» TASK ITEM:
Your answer must hold only the lines below from the line containing "Ti6Cu4GeB3S5 & I4/mmm & ML-r²SCAN & 20.1 \\" through the line containing "ML-r²SCAN & 10.9 \\", each reproduced exactly.

» DATASET:

----

Learned estimates of DFT results for materials that may not exist:

| compound | symmetry | case | theory | remark | result |
|---|---|---|---|---|---|
| C<sub>12</sub>H<sub>22</sub>N<sub>10</sub>O<sub>8</sub> | P-1 | absolute temperature 300 K | ML-r2SCAN+rVV10 | - | κ<sub>lat</sub> without phonon-isotope scattering 1.95 W/m-K |
| HfTe2 | R-3m | - | ML-r2SCAN | - | room-temperature resistivity 80 μΩ-cm |
| Nb<sub>3</sub>Cr<sub>2</sub>Ru | P4/mmm | (101) slab | ML-r2SCAN | - | specific surface energy 2.75 J m⁻² |
| a-SiO<sub>2</sub>/a-HfO<sub>2</sub> interface with Lu–Rb oxide interlayer (cation ratio 75:25) | - | - | ML-r2SCAN | a learned potential made the glass; this method failed a lab check; the HfO2 is largely crystalline | threshold voltage shift -0.685 V |
| Y<sub>3</sub>C<sub>4</sub>I<sub>2</sub> | C2/m | (001) slab | ML-r2SCAN+D4 | - | work function Φ 3.90 eV |
| BaY<sub>2</sub>Hf<sub>4</sub>S<sub>12</sub> | C2/m | - | ML-r2SCAN+rVV10 | without LO-TO splitting | top zone-centre optical mode 348 cm-1 |
| C15H15ClO6 | P21 | - | ML-PBE0 | without LO-TO splitting | top zone-centre optical mode 3303 cm-1 |
| Ba<sub>2</sub>TiOF<sub>6</sub> | P-1 | - | ML-PBEsol+U | - | static dielectric constant κ 12.0 |
| LaMgAuIn | F-43m | - | ML-r2SCAN | - | plasma energy 5.37 eV |
| LaMg<sub>2</sub>Pt<sub>3</sub> | P6/mmm | - | ML-r2SCAN | - | plasma energy 5.14 eV |
| MgCo<sub>2</sub>B<sub>2</sub> | I4/mmm | - | ML-r2SCAN | - | rigidity modulus 118 GPa |
| amorphous Hf65Zr32Si3 oxide | - | - | ML-r2SCAN+rVV10 | a learned potential made the glass | mass density ρ<sub>m</sub> 8.02 g/cm³ |
| MgAl<sub>2</sub>O<sub>4</sub> (magnesium aluminate) | Fd-3m | H<sub>i</sub>, growth conditions giving the lowest defect formation energy | ML-r2SCAN with HSE06 band edges | further charges may be stable | formation energy with the Fermi level at midgap 2.14 eV |
| RbGeP | Cm | - | ML-HSE06 | - | static dielectric constant κ 8.6 |
| amorphous SiO2/HfO2 with an oxide layer of 75% V and 25% Mg | - | - | ML-r2SCAN | a learned potential made the glass; this method failed a lab check; the HfO2 is largely crystalline | threshold voltage shift -0.198 V |
| Li<sub>4</sub>BeF<sub>6</sub> | P-1 | - | ML-r2SCAN | without LO-TO splitting | top zone-centre optical mode 859 cm-1 |
| Sc<sub>3</sub>In/CdZnTe<sub>2</sub> (110) | - | - | ML-r2SCAN | - | interfacial energy σ -0.62 J m⁻² |
| Ni4Au2Sn7 | C2/m | - | ML-r2SCAN | - | estimated electronic band gap 0.00 eV |
| hexagonal CdSe (10-10)/cubic BaZrO<sub>3</sub> (110) interface | - | - | ML-r2SCAN+rVV10 with HSE06 band edges | - | valence band step from BaZrO<sub>3</sub> to CdSe 1.62 eV |
| HfSiO4 | I41/amd | Si on Hf's site | ML-r2SCAN with HSE06 band edges | further charges may be stable | (-/0) acceptor level above the valence band 5.33 eV |
| TlSnCrF6 | P-31c | - | ML-r2SCAN+U | - | rigidity modulus 11.4 GPa |
| NaTl<sub>2</sub>PaS<sub>4</sub> | P2/m | - | ML-r2SCAN+rVV10 | - | CBM effective mass 4.0 m_e |
| columbite CaNb<sub>2</sub>O<sub>6</sub> (010)/monoclinic ScAl<sub>3</sub>N<sub>4</sub> (010) [wurtzite (11-20)] | - | - | ML-r2SCAN+rVV10 | this method failed a lab check | ideal work of separation 2.51 J m⁻² |
| Ge<sub>0.66</sub>Zr<sub>0.16</sub>Ti<sub>0.1</sub>Bi<sub>0.08</sub>O<sub>1.96</sub> glass | - | - | ML-r2SCAN+rVV10 | a learned potential made the glass | mass density ρ<sub>m</sub> 4.43 g/cm³ |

At the ML-r2SCAN with HSE06 band edges level, interstitial N in LaMg2TaN4 [P3121] (in the growth that favours it most) (remark: further charges may be stable) shows a formation energy with the Fermi level at midgap of 2.6 eV.

At the ML-r²SCAN level, the crystalline Mo3WN4/a-ZrO2 interface, interfacial oxygen 2 nm⁻² (remark: a learned potential made the glass) shows an unrelaxed work of separation of 3.4 J m⁻².

According to ML-r2SCAN+rVV10 with HSE06 band edges, a film of MgGeN2(010) on Ge(110) has a valence band offset Ev(MgGeN2) − Ev(Ge) of -2.5 eV.

At the ML-r2SCAN+rVV10 level, La3SeS2 [Pmmm] shows a shear elastic modulus of 39 GPa.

Values estimated by a neural network for known or invented materials (not simulated directly)

Compound & Space group & Functional & First (lowest) plasmon energy [eV] \\
\hline
monoclinic Bi$_{2}$Zn$_{4}$Sr$_{3}$ & C2/m & ML-r2SCAN+rVV10 & 11.2 \\
tetragonal Pd$_{15}$NiAl$_{11}$La$_{4}$ & I4$_{1}$/amd & ML-r²SCAN & 13.2 \\
Nb4Fe3Re2B4Pt5 & P2 & ML-r²SCAN & 19.8 \\
Ti6Cu4GeB3S5 & I4/mmm & ML-r²SCAN & 20.1 \\
orthorhombic Ni$_{12}$GaZr$_{5}$Th$_{9}$ & Pmm2 & ML-r²SCAN & 14.5 \\
tetragonal Cr$_{5}$GaW$_{2}$ & P4/mmm & ML-r²SCAN & 19.7 \\
orthorhombic Ga$_{5}$Bi & Cmmm & ML-r²SCAN & 13.5 \\
tetragonal Zn$_{3}$Mn & P4/mmm & ML-r²SCAN & 13.6 \\
orthorhombic Ni$_{4}$InBeBaF$_{3}$ & Cmm2 & ML-r2SCAN+rVV10 & 8.7 \\
triclinic Ta$_{2}$Ag & P-1 & ML-r²SCAN & 17.6 \\
orthorhombic In$_{5}$AuSr$_{2}$ & Imm2 & ML-r²SCAN & 10.9 \\
monoclinic CoMn$_{18}$Si$_{2}$Ge$_{3}$ & C2/m & ML-r²SCAN & 18.0 \\
cubic Ni$_{6}$Sc$_{12}$Si & I23 & ML-r²SCAN & 13.7 \\
Y3O2Sb & P63/mmc & ML-r²SCAN & 13.3 \\
Ti4TaN5 & C2/m & ML-r²SCAN & 5.4 \\
orthorhombic Ga$_{3}$Zn$_{4}$ & Immm & ML-r²SCAN & 13.2 \\
orthorhombic NbZr$_{2}$Cs$_{2}$N$_{4}$ & Pmmm & ML-r²SCAN & 6.9 \\
Ho9Be18AlCuSi6 & Im-3m & ML-r²SCAN & 16.3 \\
TaMg2Sn2 & Cmcm & ML-r²SCAN & 14.9 \\
cubic CaZr & P2$_{1}$3 & ML-r²SCAN & 10.5 \\
VAuGa & Cmcm & ML-r²SCAN & 14.1 \\
tetragonal Rh$_{2}$PrP$_{2}$ & P4/nmm & ML-r²SCAN & 18.4 \\
Sc6Sb5S & C2/m & ML-r²SCAN & 16.3 \\
hexagonal Al$_{6}$Au$_{3}$Ca$_{2}$ & P-62m & ML-r²SCAN & 13.3 \\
Q: What does ML-RPBE give for the Ni3InSn4Sb (11-20) surface (No. 156)?
A: The DFT-RPBE adsorption energy E_ads of O is 0.7 eV.

Q: What does ML-RPBE give for the LaZn4Ga3 (103) surface (No. 123)?
A: The DFT-RPBE adsorption energy E_ads of H is 0.0 eV.

Q: What does ML-RPBE give for the Zr2Ti9VB12 (001) surface (No. 12)?
A: The E_ads of CO (RPBE) is -3.2 eV.

Q: What does an ML model of the study of adsorption in HSE06 (starting from r²SCAN's structures) give for the (11-22) surface of Gd5Ge3O (P63/mcm)?
A: The hybrid-DFT (HSE06) adsorption energy for *O is -2.7 eV.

----

» TASK OUTPUT:
Ti6Cu4GeB3S5 & I4/mmm & ML-r²SCAN & 20.1 \\
orthorhombic Ni$_{12}$GaZr$_{5}$Th$_{9}$ & Pmm2 & ML-r²SCAN & 14.5 \\
tetragonal Cr$_{5}$GaW$_{2}$ & P4/mmm & ML-r²SCAN & 19.7 \\
orthorhombic Ga$_{5}$Bi & Cmmm & ML-r²SCAN & 13.5 \\
tetragonal Zn$_{3}$Mn & P4/mmm & ML-r²SCAN & 13.6 \\
orthorhombic Ni$_{4}$InBeBaF$_{3}$ & Cmm2 & ML-r2SCAN+rVV10 & 8.7 \\
triclinic Ta$_{2}$Ag & P-1 & ML-r²SCAN & 17.6 \\
orthorhombic In$_{5}$AuSr$_{2}$ & Imm2 & ML-r²SCAN & 10.9 \\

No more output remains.